WORK INSTRUCTION ▸ Number of lines with "formation" in the data: give that figure by itself.

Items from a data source

*** Block opens ***

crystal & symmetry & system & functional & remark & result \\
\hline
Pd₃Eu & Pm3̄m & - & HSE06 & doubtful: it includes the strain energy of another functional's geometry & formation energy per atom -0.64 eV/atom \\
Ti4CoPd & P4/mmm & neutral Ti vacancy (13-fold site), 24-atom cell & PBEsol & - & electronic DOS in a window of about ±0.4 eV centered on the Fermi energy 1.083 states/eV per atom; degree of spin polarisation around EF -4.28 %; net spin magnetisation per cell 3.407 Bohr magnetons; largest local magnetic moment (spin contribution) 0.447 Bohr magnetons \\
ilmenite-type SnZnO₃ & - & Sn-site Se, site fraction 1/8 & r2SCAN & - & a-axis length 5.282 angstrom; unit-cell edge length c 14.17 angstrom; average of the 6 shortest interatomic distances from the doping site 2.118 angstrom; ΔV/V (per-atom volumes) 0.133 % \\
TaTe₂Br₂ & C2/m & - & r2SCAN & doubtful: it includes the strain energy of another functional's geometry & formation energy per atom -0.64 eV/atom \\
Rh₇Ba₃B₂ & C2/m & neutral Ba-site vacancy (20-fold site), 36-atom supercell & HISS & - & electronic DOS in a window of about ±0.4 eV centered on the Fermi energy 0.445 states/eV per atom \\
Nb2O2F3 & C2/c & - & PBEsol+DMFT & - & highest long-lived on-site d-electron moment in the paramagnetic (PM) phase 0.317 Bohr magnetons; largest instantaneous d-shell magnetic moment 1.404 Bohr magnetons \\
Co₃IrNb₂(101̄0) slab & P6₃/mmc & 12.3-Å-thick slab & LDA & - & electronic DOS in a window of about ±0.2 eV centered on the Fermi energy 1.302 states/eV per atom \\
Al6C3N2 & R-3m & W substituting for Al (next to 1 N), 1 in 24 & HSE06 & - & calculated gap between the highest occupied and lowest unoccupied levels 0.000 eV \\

*** Block closes ***
*** Block opens ***

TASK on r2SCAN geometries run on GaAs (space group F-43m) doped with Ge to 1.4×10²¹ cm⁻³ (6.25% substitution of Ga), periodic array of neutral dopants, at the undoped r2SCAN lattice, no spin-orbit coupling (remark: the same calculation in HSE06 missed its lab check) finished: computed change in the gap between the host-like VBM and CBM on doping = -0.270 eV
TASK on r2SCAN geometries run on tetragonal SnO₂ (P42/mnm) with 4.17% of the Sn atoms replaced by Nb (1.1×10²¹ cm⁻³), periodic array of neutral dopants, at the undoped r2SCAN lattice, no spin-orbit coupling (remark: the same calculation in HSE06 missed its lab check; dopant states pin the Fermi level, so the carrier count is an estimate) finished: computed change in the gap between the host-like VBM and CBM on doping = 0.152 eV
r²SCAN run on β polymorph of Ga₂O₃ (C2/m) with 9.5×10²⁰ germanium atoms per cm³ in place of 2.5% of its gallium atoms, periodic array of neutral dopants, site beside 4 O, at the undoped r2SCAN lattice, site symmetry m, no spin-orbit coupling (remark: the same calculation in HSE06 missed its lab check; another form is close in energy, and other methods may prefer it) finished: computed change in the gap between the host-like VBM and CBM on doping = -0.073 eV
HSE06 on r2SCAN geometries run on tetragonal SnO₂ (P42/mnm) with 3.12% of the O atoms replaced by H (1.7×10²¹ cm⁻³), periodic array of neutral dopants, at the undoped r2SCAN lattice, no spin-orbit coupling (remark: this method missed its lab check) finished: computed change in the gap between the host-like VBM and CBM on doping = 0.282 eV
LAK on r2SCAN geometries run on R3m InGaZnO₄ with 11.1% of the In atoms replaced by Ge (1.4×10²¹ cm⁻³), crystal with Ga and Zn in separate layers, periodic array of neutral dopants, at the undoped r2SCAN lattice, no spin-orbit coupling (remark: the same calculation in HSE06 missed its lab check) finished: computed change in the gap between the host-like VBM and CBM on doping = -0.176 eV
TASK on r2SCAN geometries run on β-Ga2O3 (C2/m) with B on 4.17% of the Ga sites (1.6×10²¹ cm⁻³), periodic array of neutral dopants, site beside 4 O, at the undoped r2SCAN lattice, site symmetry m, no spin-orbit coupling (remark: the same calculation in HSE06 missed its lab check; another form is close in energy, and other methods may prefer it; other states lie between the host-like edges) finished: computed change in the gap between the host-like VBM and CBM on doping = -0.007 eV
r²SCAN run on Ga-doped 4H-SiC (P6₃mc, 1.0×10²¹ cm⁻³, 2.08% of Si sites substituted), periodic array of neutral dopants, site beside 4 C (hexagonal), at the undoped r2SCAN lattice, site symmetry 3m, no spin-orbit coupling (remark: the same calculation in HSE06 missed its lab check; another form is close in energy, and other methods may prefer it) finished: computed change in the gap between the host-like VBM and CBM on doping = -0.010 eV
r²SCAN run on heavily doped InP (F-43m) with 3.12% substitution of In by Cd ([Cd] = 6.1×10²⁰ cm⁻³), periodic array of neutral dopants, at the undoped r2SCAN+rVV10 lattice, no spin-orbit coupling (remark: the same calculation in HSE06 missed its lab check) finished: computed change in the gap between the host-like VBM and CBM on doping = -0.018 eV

*** Block closes ***

REPLY TO THE TASK ▸ 2